What this task involves
Take down each entry exactly as written.

---*---

DFT results

ScZr2Mg [I-4m2]
functional: DFT-HSE06
mean atomic volume: 23 Å³ per atom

Calculated properties

(110)-oriented Ti₅Ni₃ surface in P4/mmm, 8.4 Å thick / r2SCAN / mean distance to the nearest neighbour 2.431 Å / distance between the film's outermost nuclei 6.788 Å / shortest distance between two atoms 2.365 Å
Sc₄IrNi₂Cu in R3̄m / PBEsol / bulk modulus 125 GPa
Na4UO5 in I4/m, (001) surface, 9.2 Å film / vdW-DF-cx / computed band gap 2.0 eV
(110)-oriented MgZrPdZn surface in F4̄3m, 9.2 Å thick / r2SCAN+SOC / density of states within about 0.2 eV of the Fermi level 0.612 states/eV per atom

---*---

Task response
DFT results

ScZr2Mg [I-4m2]
functional: DFT-HSE06
mean atomic volume: 23 Å³ per atom

Calculated properties

(110)-oriented Ti₅Ni₃ surface in P4/mmm, 8.4 Å thick / r2SCAN / mean distance to the nearest neighbour 2.431 Å / distance between the film's outermost nuclei 6.788 Å / shortest distance between two atoms 2.365 Å
Sc₄IrNi₂Cu in R3̄m / PBEsol / bulk modulus 125 GPa
Na4UO5 in I4/m, (001) surface, 9.2 Å film / vdW-DF-cx / computed band gap 2.0 eV
(110)-oriented MgZrPdZn surface in F4̄3m, 9.2 Å thick / r2SCAN+SOC / density of states within about 0.2 eV of the Fermi level 0.612 states/eV per atom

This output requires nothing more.